• WHAT YOU ARE ASKED TO DO:
Nothing in the listing should be dropped or altered when it is copied.

((

Relaxed crystal structures

SrCaCoN2 (C2/m), relaxed in r2SCAN:
{"group": "C2/m", "cell": {"a": 11.539, "b": 4.99, "c": 7.439, "beta": 127}, "sites": [["Sr", "4i", 0.0669, 0, 0.2934], ["Ca", "4i", 0.3186, 0, 0.9399], ["Co", "4i", 0.3713, 0, 0.3739], ["N", "4i", 0.1915, 0, 0.1033], ["N", "4i", 0.4777, 0, 0.6769]]}

CaMgMnN2 (P3m1), relaxed in r2SCAN:
{"group": "P3m1", "cell": {"a": 3.494, "c": 6.115}, "sites": [["Ca", "1a", 0, 0, 0], ["Mg", "1b", "1/3", "2/3", 0.6385], ["Mn", "1c", "2/3", "1/3", 0.3569], ["N", "1b", "1/3", "2/3", 0.2656], ["N", "1c", "2/3", "1/3", 0.7351]]}

LiCaFeN2 (P3m1), relaxed in r2SCAN:
{"group": "P3m1", "cell": {"a": 3.395, "c": 5.708}, "sites": [["Ca", "1a", 0, 0, 0], ["Li", "1b", "1/3", "2/3", 0.6646], ["Fe", "1c", "2/3", "1/3", 0.4178], ["N", "1b", "1/3", "2/3", 0.307], ["N", "1c", "2/3", "1/3", 0.7515]]}

LiCaFeN2 (P3m1), relaxed in r2SCANh:
{"group": "P3m1", "cell": {"a": 3.4, "c": 5.71}, "sites": [["Ca", "1a", 0, 0, 0], ["Li", "1b", "1/3", "2/3", 0.6671], ["Fe", "1c", "2/3", "1/3", 0.4199], ["N", "1b", "1/3", "2/3", 0.3072], ["N", "1c", "2/3", "1/3", 0.7527]]}

CaMgMnP2 (P3m1), relaxed in r2SCAN:
{"group": "P3m1", "cell": {"a": 4.155, "c": 6.91}, "sites": [["Ca", "1a", 0, 0, 0], ["Mg", "1b", "1/3", "2/3", 0.629], ["Mn", "1c", "2/3", "1/3", 0.3656], ["P", "1b", "1/3", "2/3", 0.2564], ["P", "1c", "2/3", "1/3", 0.7402]]}

CaMnZnP2 (P3m1), relaxed in r2SCAN:
{"group": "P3m1", "cell": {"a": 4.03, "c": 6.839}, "sites": [["Ca", "1a", 0, 0, 0], ["Zn", "1b", "1/3", "2/3", 0.6289], ["Mn", "1c", "2/3", "1/3", 0.3732], ["P", "1b", "1/3", "2/3", 0.2633], ["P", "1c", "2/3", "1/3", 0.736]]}

CaMnBeP2 (P3m1), relaxed in r2SCAN:
{"group": "P3m1", "cell": {"a": 3.896, "c": 6.754}, "sites": [["Ca", "1a", 0, 0, 0], ["Be", "1b", "1/3", "2/3", 0.6232], ["Mn", "1c", "2/3", "1/3", 0.381], ["P", "1b", "1/3", "2/3", 0.2761], ["P", "1c", "2/3", "1/3", 0.7295]]}

CaMnBeP2 (P21/c), relaxed in r2SCAN:
{"group": "P2_1/c", "cell": {"a": 6.724, "b": 7.834, "c": 6.723, "beta": 89.85}, "sites": [["Ca", "4e", 0.0023, 0.1251, 0.745], ["Be", "4e", 0.6232, 0.1302, 0.082], ["Mn", "4e", 0.6243, 0.6246, 0.0856], ["P", "4e", 0.281, 0.1113, 0.0714], ["P", "4e", 0.2722, 0.6344, 0.0914]]}

CaZnMnN2 (P3m1), relaxed in r2SCAN:
{"group": "P3m1", "cell": {"a": 3.429, "c": 6.134}, "sites": [["Ca", "1a", 0, 0, 0], ["Zn", "1b", "1/3", "2/3", 0.6458], ["Mn", "1c", "2/3", "1/3", 0.365], ["N", "1b", "1/3", "2/3", 0.2553], ["N", "1c", "2/3", "1/3", 0.7363]]}

CaMnBeAs2 (P3m1), relaxed in r2SCAN:
{"group": "P3m1", "cell": {"a": 4.05, "c": 6.941}, "sites": [["Ca", "1a", 0, 0, 0], ["Be", "1b", "1/3", "2/3", 0.6212], ["Mn", "1c", "2/3", "1/3", 0.3805], ["As", "1b", "1/3", "2/3", 0.2689], ["As", "1c", "2/3", "1/3", 0.7344]]}

CaMnBeP2 (P-3m1), relaxed in r2SCAN:
{"group": "P-3m1", "cell": {"a": 3.891, "c": 13.484}, "sites": [["Ca", "2c", 0, 0, 0.2406], ["Be", "2d", "1/3", "2/3", 0.0593], ["Mn", "2d", "1/3", "2/3", 0.5624], ["P", "2d", "1/3", "2/3", 0.8953], ["P", "2d", "1/3", "2/3", 0.3786]]}

CaMnBeP2 (P4/nmm), relaxed in r2SCAN:
{"group": "P4/nmm", "origin": 2, "cell": {"a": 3.742, "c": 12.215}, "sites": [["Ca", "2c", 0.25, 0.25, 0.7566], ["Be", "2a", 0.75, 0.25, 0], ["Mn", "2b", 0.75, 0.25, 0.5], ["P", "2c", 0.25, 0.25, 0.1017], ["P", "2c", 0.25, 0.25, 0.3792]]}

CaMnBeP2 (P21/m), relaxed in r2SCAN:
{"group": "P2_1/m", "cell": {"a": 6.805, "b": 3.895, "c": 6.703, "beta": 89.82}, "sites": [["Ca", "2e", 0.2456, 0.25, 0.0063], ["Mn", "2e", 0.5888, 0.25, 0.6211], ["Be", "2e", 0.9139, 0.25, 0.3785], ["P", "2e", 0.596, 0.25, 0.2667], ["P", "2e", 0.9331, 0.25, 0.7155]]}

CaMnZnP2 (P21/c), relaxed in r2SCAN:
{"group": "P2_1/c", "cell": {"a": 6.817, "b": 8.083, "c": 6.968, "beta": 89.92}, "sites": [["Ca", "4e", -0.0008, 0.1256, 0.751], ["Zn", "4e", 0.6316, 0.1266, 0.0825], ["Mn", "4e", 0.6241, 0.6255, 0.0844], ["P", "4e", 0.2646, 0.1242, 0.0826], ["P", "4e", 0.265, 0.6233, 0.0832]]}

CaMnZnP2 (P2/m), relaxed in r2SCAN:
{"group": "P2/m", "cell": {"a": 6.819, "b": 4.018, "c": 7.003, "beta": 90.37}, "sites": [["Ca", "1a", 0, 0, 0], ["Ca", "1f", 0, 0.5, 0.5], ["Mn", "2m", 0.3763, 0, 0.669], ["Zn", "2n", 0.3678, 0.5, 0.1677], ["P", "2m", 0.2647, 0, 0.3365], ["P", "2n", 0.2652, 0.5, 0.8347]]}

CaMnZnP2 (P21/m), relaxed in r2SCAN:
{"group": "P2_1/m", "cell": {"a": 7.009, "b": 4.038, "c": 6.802, "beta": 89.74}, "sites": [["Ca", "2e", 0.249, 0.25, -0.002], ["Mn", "2e", 0.5864, 0.25, 0.6215], ["Zn", "2e", 0.9148, 0.25, 0.3671], ["P", "2e", 0.5806, 0.25, 0.2653], ["P", "2e", 0.918, 0.25, 0.7361]]}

))

• TASK ANSWER:
Relaxed crystal structures

SrCaCoN2 (C2/m), relaxed in r2SCAN:
{"group": "C2/m", "cell": {"a": 11.539, "b": 4.99, "c": 7.439, "beta": 127}, "sites": [["Sr", "4i", 0.0669, 0, 0.2934], ["Ca", "4i", 0.3186, 0, 0.9399], ["Co", "4i", 0.3713, 0, 0.3739], ["N", "4i", 0.1915, 0, 0.1033], ["N", "4i", 0.4777, 0, 0.6769]]}

CaMgMnN2 (P3m1), relaxed in r2SCAN:
{"group": "P3m1", "cell": {"a": 3.494, "c": 6.115}, "sites": [["Ca", "1a", 0, 0, 0], ["Mg", "1b", "1/3", "2/3", 0.6385], ["Mn", "1c", "2/3", "1/3", 0.3569], ["N", "1b", "1/3", "2/3", 0.2656], ["N", "1c", "2/3", "1/3", 0.7351]]}

LiCaFeN2 (P3m1), relaxed in r2SCAN:
{"group": "P3m1", "cell": {"a": 3.395, "c": 5.708}, "sites": [["Ca", "1a", 0, 0, 0], ["Li", "1b", "1/3", "2/3", 0.6646], ["Fe", "1c", "2/3", "1/3", 0.4178], ["N", "1b", "1/3", "2/3", 0.307], ["N", "1c", "2/3", "1/3", 0.7515]]}

LiCaFeN2 (P3m1), relaxed in r2SCANh:
{"group": "P3m1", "cell": {"a": 3.4, "c": 5.71}, "sites": [["Ca", "1a", 0, 0, 0], ["Li", "1b", "1/3", "2/3", 0.6671], ["Fe", "1c", "2/3", "1/3", 0.4199], ["N", "1b", "1/3", "2/3", 0.3072], ["N", "1c", "2/3", "1/3", 0.7527]]}

CaMgMnP2 (P3m1), relaxed in r2SCAN:
{"group": "P3m1", "cell": {"a": 4.155, "c": 6.91}, "sites": [["Ca", "1a", 0, 0, 0], ["Mg", "1b", "1/3", "2/3", 0.629], ["Mn", "1c", "2/3", "1/3", 0.3656], ["P", "1b", "1/3", "2/3", 0.2564], ["P", "1c", "2/3", "1/3", 0.7402]]}

CaMnZnP2 (P3m1), relaxed in r2SCAN:
{"group": "P3m1", "cell": {"a": 4.03, "c": 6.839}, "sites": [["Ca", "1a", 0, 0, 0], ["Zn", "1b", "1/3", "2/3", 0.6289], ["Mn", "1c", "2/3", "1/3", 0.3732], ["P", "1b", "1/3", "2/3", 0.2633], ["P", "1c", "2/3", "1/3", 0.736]]}

CaMnBeP2 (P3m1), relaxed in r2SCAN:
{"group": "P3m1", "cell": {"a": 3.896, "c": 6.754}, "sites": [["Ca", "1a", 0, 0, 0], ["Be", "1b", "1/3", "2/3", 0.6232], ["Mn", "1c", "2/3", "1/3", 0.381], ["P", "1b", "1/3", "2/3", 0.2761], ["P", "1c", "2/3", "1/3", 0.7295]]}

CaMnBeP2 (P21/c), relaxed in r2SCAN:
{"group": "P2_1/c", "cell": {"a": 6.724, "b": 7.834, "c": 6.723, "beta": 89.85}, "sites": [["Ca", "4e", 0.0023, 0.1251, 0.745], ["Be", "4e", 0.6232, 0.1302, 0.082], ["Mn", "4e", 0.6243, 0.6246, 0.0856], ["P", "4e", 0.281, 0.1113, 0.0714], ["P", "4e", 0.2722, 0.6344, 0.0914]]}

CaZnMnN2 (P3m1), relaxed in r2SCAN:
{"group": "P3m1", "cell": {"a": 3.429, "c": 6.134}, "sites": [["Ca", "1a", 0, 0, 0], ["Zn", "1b", "1/3", "2/3", 0.6458], ["Mn", "1c", "2/3", "1/3", 0.365], ["N", "1b", "1/3", "2/3", 0.2553], ["N", "1c", "2/3", "1/3", 0.7363]]}

CaMnBeAs2 (P3m1), relaxed in r2SCAN:
{"group": "P3m1", "cell": {"a": 4.05, "c": 6.941}, "sites": [["Ca", "1a", 0, 0, 0], ["Be", "1b", "1/3", "2/3", 0.6212], ["Mn", "1c", "2/3", "1/3", 0.3805], ["As", "1b", "1/3", "2/3", 0.2689], ["As", "1c", "2/3", "1/3", 0.7344]]}

CaMnBeP2 (P-3m1), relaxed in r2SCAN:
{"group": "P-3m1", "cell": {"a": 3.891, "c": 13.484}, "sites": [["Ca", "2c", 0, 0, 0.2406], ["Be", "2d", "1/3", "2/3", 0.0593], ["Mn", "2d", "1/3", "2/3", 0.5624], ["P", "2d", "1/3", "2/3", 0.8953], ["P", "2d", "1/3", "2/3", 0.3786]]}

CaMnBeP2 (P4/nmm), relaxed in r2SCAN:
{"group": "P4/nmm", "origin": 2, "cell": {"a": 3.742, "c": 12.215}, "sites": [["Ca", "2c", 0.25, 0.25, 0.7566], ["Be", "2a", 0.75, 0.25, 0], ["Mn", "2b", 0.75, 0.25, 0.5], ["P", "2c", 0.25, 0.25, 0.1017], ["P", "2c", 0.25, 0.25, 0.3792]]}

CaMnBeP2 (P21/m), relaxed in r2SCAN:
{"group": "P2_1/m", "cell": {"a": 6.805, "b": 3.895, "c": 6.703, "beta": 89.82}, "sites": [["Ca", "2e", 0.2456, 0.25, 0.0063], ["Mn", "2e", 0.5888, 0.25, 0.6211], ["Be", "2e", 0.9139, 0.25, 0.3785], ["P", "2e", 0.596, 0.25, 0.2667], ["P", "2e", 0.9331, 0.25, 0.7155]]}

CaMnZnP2 (P21/c), relaxed in r2SCAN:
{"group": "P2_1/c", "cell": {"a": 6.817, "b": 8.083, "c": 6.968, "beta": 89.92}, "sites": [["Ca", "4e", -0.0008, 0.1256, 0.751], ["Zn", "4e", 0.6316, 0.1266, 0.0825], ["Mn", "4e", 0.6241, 0.6255, 0.0844], ["P", "4e", 0.2646, 0.1242, 0.0826], ["P", "4e", 0.265, 0.6233, 0.0832]]}

CaMnZnP2 (P2/m), relaxed in r2SCAN:
{"group": "P2/m", "cell": {"a": 6.819, "b": 4.018, "c": 7.003, "beta": 90.37}, "sites": [["Ca", "1a", 0, 0, 0], ["Ca", "1f", 0, 0.5, 0.5], ["Mn", "2m", 0.3763, 0, 0.669], ["Zn", "2n", 0.3678, 0.5, 0.1677], ["P", "2m", 0.2647, 0, 0.3365], ["P", "2n", 0.2652, 0.5, 0.8347]]}

CaMnZnP2 (P21/m), relaxed in r2SCAN:
{"group": "P2_1/m", "cell": {"a": 7.009, "b": 4.038, "c": 6.802, "beta": 89.74}, "sites": [["Ca", "2e", 0.249, 0.25, -0.002], ["Mn", "2e", 0.5864, 0.25, 0.6215], ["Zn", "2e", 0.9148, 0.25, 0.3671], ["P", "2e", 0.5806, 0.25, 0.2653], ["P", "2e", 0.918, 0.25, 0.7361]]}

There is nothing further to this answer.